Only one stretch of the data below is needed. Output the lines from the one with "A Cr-on-Mn substitution" up to and including the one with "the hafnium tantalum", exactly as they stand.

Material for the task>
Segment Open
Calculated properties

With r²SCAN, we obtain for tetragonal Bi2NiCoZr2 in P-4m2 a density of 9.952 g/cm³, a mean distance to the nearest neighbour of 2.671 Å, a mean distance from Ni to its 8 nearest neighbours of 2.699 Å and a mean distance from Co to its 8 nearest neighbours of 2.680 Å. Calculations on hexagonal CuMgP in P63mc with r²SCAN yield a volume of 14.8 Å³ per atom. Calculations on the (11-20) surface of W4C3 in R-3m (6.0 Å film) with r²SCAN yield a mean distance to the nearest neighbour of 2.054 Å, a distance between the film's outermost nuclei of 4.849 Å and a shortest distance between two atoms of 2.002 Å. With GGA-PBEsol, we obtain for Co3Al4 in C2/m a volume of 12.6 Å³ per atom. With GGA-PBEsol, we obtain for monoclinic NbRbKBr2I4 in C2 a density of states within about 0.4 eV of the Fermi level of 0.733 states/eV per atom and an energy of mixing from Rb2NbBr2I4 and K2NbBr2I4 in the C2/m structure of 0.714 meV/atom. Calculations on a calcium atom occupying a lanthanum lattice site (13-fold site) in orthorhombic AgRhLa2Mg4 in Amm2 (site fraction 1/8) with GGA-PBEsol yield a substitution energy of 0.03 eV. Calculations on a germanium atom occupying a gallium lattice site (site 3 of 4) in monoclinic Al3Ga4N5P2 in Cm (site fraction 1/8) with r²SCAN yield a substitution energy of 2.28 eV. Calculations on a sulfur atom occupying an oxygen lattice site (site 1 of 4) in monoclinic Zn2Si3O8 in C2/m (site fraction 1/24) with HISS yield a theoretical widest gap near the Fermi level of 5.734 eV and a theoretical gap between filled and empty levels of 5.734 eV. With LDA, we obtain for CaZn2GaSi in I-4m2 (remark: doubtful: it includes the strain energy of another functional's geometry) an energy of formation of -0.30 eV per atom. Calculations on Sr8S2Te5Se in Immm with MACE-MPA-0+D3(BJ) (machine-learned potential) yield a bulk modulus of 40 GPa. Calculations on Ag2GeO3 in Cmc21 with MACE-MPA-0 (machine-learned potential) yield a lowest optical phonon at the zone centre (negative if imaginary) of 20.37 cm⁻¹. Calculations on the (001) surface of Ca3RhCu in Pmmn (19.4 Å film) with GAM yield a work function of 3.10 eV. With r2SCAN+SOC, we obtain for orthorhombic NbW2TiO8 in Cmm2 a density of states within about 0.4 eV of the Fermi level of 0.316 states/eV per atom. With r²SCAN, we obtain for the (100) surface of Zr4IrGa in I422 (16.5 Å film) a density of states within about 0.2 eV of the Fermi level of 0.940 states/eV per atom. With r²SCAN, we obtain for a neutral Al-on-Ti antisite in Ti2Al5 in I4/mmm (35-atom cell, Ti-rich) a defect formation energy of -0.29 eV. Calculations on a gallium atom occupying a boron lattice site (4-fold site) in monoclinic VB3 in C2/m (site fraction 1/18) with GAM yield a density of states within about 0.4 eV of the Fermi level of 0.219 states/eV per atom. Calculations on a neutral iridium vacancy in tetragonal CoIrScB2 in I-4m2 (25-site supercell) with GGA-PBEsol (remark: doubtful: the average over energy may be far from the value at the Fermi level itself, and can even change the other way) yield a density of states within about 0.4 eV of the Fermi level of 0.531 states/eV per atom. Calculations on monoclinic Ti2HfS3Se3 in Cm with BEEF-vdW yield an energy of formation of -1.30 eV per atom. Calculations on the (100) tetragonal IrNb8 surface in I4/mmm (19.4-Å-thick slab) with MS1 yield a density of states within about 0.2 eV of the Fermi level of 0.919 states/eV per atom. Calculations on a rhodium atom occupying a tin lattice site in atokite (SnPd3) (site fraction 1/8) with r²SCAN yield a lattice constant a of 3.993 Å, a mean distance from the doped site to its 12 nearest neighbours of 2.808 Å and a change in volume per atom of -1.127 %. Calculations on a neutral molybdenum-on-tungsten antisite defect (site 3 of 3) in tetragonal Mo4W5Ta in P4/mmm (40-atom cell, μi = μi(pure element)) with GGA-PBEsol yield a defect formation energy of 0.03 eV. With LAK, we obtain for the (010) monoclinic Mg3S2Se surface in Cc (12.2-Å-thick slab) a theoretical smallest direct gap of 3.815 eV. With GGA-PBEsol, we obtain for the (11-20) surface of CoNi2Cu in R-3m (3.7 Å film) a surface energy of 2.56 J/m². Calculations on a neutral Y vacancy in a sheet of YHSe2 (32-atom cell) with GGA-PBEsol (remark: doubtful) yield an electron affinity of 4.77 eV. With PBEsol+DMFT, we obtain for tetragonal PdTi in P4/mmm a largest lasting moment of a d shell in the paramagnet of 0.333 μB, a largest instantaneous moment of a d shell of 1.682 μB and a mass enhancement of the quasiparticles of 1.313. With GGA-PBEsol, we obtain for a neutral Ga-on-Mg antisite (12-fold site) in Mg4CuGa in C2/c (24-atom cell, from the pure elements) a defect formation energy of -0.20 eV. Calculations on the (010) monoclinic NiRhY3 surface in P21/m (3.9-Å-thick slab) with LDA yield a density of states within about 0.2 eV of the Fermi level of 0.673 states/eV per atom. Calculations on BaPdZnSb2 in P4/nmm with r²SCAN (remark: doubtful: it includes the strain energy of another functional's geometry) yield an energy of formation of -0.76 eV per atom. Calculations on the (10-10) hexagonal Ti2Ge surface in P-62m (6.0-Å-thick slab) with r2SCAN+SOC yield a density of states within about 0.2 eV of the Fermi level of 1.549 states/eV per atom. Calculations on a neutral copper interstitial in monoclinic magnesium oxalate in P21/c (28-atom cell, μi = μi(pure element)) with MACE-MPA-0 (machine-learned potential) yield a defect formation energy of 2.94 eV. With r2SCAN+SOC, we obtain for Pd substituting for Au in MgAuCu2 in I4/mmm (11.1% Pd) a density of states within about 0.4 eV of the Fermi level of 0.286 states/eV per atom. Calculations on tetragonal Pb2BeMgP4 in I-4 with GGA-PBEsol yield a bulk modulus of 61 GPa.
Segment Closed
Segment Open
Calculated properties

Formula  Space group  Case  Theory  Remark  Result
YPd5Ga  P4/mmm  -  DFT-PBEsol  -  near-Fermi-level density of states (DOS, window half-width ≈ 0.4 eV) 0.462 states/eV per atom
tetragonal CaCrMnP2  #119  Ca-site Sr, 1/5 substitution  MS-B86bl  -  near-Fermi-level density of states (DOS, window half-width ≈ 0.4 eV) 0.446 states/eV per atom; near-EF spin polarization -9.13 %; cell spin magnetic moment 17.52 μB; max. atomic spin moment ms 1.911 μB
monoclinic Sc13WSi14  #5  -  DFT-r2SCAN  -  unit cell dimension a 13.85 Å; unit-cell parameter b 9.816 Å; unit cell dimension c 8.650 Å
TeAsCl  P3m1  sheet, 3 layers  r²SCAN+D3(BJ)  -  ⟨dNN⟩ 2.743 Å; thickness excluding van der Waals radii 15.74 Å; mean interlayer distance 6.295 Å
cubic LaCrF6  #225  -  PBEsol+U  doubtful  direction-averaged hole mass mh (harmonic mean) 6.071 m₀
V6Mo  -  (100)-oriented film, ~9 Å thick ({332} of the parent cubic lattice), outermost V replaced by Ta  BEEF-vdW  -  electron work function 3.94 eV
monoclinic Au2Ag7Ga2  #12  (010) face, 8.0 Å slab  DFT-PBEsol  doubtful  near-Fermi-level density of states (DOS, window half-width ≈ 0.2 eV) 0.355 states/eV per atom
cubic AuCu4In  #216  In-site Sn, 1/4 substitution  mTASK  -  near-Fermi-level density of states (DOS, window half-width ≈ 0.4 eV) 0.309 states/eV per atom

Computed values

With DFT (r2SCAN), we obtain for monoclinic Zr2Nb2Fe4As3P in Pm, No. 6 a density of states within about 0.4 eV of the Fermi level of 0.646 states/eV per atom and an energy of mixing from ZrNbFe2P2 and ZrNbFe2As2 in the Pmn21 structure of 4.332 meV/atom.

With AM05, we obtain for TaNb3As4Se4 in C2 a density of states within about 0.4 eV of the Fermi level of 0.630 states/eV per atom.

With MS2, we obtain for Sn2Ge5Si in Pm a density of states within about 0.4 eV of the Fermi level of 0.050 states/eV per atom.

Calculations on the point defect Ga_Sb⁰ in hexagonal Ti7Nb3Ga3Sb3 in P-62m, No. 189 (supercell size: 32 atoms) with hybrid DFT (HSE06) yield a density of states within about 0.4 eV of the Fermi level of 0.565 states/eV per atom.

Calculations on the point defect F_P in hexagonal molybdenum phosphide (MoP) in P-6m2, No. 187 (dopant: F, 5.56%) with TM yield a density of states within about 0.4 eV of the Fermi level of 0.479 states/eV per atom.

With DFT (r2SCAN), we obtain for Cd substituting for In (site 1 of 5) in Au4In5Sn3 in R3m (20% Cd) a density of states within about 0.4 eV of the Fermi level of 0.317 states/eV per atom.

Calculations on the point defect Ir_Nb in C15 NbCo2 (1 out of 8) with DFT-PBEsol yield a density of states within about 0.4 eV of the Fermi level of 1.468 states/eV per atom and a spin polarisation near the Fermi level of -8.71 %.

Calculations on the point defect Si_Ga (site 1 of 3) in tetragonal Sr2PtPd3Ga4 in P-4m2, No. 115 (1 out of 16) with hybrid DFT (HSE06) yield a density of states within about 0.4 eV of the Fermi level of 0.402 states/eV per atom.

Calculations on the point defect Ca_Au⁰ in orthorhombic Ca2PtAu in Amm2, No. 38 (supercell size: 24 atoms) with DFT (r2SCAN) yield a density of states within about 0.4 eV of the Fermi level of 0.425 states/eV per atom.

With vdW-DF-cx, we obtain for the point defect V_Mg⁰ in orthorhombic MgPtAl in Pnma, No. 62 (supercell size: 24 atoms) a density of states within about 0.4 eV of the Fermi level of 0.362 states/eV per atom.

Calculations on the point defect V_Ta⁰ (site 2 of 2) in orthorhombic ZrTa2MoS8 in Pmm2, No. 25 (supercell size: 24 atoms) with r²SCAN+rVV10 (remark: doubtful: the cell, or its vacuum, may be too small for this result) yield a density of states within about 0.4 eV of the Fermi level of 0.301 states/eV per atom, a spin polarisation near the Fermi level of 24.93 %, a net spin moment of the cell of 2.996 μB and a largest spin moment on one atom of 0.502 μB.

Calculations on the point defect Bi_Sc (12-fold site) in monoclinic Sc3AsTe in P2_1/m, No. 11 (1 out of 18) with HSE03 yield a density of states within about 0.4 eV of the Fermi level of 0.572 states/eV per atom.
Segment Closed
Segment Open
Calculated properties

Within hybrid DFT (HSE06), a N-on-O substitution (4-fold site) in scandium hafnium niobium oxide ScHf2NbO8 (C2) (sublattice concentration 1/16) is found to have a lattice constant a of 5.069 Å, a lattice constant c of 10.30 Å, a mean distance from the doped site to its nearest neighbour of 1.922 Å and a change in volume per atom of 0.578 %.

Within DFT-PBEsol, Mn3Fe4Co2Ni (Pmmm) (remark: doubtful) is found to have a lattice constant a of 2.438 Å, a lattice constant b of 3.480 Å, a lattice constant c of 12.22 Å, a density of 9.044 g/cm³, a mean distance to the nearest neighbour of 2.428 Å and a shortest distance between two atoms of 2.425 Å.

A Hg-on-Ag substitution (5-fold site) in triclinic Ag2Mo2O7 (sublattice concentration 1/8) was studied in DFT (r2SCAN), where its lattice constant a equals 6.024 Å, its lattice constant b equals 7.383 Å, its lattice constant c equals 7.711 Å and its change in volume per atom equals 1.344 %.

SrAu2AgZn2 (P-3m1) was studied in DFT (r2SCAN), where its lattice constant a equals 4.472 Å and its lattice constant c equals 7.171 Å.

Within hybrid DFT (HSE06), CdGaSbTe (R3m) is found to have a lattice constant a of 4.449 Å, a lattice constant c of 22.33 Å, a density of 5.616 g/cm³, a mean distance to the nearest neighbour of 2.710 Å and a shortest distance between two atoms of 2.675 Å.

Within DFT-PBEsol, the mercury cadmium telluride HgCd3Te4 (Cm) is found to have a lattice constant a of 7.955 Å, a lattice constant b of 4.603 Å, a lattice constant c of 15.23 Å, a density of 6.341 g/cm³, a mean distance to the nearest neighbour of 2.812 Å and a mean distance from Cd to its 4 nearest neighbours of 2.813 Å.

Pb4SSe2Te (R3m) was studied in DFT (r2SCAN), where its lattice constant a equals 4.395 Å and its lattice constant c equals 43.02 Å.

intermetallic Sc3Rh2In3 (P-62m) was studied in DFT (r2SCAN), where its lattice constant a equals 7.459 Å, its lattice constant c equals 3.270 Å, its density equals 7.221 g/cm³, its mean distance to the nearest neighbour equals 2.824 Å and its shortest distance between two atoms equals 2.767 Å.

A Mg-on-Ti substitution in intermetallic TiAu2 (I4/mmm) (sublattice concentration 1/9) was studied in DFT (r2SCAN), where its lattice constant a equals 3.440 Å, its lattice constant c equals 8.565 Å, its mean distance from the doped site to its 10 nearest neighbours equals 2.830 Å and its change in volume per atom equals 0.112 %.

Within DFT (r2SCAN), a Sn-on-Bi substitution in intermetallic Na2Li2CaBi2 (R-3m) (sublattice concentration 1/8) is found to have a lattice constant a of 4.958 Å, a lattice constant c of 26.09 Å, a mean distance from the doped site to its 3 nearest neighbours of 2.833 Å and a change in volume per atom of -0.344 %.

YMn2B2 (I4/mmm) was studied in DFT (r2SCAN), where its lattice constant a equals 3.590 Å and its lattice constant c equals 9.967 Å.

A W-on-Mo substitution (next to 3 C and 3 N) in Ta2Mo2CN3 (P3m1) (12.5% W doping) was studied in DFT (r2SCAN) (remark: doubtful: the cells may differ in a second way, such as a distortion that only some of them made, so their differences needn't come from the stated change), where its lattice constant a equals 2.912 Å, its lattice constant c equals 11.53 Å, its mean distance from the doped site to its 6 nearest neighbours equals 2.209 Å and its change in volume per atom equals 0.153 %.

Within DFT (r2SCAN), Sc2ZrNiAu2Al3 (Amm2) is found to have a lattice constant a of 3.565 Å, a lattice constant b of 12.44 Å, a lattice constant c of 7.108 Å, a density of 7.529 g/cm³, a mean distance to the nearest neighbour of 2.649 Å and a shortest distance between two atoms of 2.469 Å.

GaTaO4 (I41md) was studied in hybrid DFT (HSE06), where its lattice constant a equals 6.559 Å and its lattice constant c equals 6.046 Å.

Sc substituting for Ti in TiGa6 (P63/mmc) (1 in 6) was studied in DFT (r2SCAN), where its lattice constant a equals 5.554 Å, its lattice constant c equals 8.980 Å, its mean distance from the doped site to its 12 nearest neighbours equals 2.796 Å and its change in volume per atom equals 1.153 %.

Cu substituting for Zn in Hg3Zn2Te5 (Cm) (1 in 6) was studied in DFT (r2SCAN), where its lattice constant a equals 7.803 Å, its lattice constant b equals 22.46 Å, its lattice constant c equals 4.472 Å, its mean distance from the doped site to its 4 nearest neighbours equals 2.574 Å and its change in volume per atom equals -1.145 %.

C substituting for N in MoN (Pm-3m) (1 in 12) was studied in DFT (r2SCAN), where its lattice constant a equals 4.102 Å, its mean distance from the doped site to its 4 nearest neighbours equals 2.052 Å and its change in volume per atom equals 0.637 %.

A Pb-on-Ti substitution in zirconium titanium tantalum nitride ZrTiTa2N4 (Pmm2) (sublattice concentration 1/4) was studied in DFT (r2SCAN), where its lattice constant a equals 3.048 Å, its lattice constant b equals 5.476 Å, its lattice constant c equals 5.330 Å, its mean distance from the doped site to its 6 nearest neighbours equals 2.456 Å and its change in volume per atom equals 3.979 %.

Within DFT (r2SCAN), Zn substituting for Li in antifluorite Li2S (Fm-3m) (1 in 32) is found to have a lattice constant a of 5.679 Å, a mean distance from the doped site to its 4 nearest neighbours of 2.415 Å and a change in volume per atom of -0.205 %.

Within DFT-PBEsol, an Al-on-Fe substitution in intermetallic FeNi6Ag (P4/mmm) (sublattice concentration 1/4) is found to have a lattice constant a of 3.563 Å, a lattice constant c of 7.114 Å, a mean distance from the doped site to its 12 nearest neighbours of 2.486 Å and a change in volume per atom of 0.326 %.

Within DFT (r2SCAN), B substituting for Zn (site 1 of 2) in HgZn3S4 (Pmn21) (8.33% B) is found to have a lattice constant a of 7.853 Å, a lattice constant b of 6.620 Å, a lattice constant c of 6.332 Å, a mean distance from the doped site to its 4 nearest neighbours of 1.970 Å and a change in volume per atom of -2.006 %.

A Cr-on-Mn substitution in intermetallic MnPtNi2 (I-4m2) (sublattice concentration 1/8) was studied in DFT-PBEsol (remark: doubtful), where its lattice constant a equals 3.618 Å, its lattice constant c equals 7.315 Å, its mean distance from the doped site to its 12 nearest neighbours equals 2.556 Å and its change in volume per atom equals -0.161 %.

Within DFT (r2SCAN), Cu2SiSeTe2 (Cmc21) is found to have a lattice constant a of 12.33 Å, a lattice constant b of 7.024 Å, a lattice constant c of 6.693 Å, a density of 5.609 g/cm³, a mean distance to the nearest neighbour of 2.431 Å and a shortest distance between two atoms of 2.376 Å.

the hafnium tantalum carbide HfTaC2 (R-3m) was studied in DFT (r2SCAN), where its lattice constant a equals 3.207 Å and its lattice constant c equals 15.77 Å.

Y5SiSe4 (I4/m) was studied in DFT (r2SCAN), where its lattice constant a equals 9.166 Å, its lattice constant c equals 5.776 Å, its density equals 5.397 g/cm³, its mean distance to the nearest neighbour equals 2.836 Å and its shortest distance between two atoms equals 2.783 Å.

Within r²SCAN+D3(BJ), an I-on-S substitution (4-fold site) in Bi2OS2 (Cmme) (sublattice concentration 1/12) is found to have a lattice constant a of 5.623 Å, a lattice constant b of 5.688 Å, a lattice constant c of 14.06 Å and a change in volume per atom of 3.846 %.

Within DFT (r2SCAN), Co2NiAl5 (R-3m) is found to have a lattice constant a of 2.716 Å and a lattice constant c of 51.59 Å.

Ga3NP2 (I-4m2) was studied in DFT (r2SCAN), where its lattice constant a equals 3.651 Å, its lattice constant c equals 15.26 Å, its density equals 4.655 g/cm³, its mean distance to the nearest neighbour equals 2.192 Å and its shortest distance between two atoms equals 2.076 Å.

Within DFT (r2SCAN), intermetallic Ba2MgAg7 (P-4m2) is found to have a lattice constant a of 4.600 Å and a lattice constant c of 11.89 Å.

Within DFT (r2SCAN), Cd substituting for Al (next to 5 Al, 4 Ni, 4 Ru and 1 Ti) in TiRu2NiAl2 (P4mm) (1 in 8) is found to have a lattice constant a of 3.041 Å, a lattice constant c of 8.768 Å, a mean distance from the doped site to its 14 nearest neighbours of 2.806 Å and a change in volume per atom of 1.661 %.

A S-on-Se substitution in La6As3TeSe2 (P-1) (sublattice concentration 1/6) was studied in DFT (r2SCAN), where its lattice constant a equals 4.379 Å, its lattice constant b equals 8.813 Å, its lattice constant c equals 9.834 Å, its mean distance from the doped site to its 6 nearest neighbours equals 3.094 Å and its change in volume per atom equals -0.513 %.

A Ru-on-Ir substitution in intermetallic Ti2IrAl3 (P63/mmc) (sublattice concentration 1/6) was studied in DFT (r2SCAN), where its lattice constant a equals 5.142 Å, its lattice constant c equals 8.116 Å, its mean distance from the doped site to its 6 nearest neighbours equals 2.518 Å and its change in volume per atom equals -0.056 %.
Segment Closed
Response>
A Cr-on-Mn substitution in intermetallic MnPtNi2 (I-4m2) (sublattice concentration 1/8) was studied in DFT-PBEsol (remark: doubtful), where its lattice constant a equals 3.618 Å, its lattice constant c equals 7.315 Å, its mean distance from the doped site to its 12 nearest neighbours equals 2.556 Å and its change in volume per atom equals -0.161 %.

Within DFT (r2SCAN), Cu2SiSeTe2 (Cmc21) is found to have a lattice constant a of 12.33 Å, a lattice constant b of 7.024 Å, a lattice constant c of 6.693 Å, a density of 5.609 g/cm³, a mean distance to the nearest neighbour of 2.431 Å and a shortest distance between two atoms of 2.376 Å.

the hafnium tantalum carbide HfTaC2 (R-3m) was studied in DFT (r2SCAN), where its lattice constant a equals 3.207 Å and its lattice constant c equals 15.77 Å.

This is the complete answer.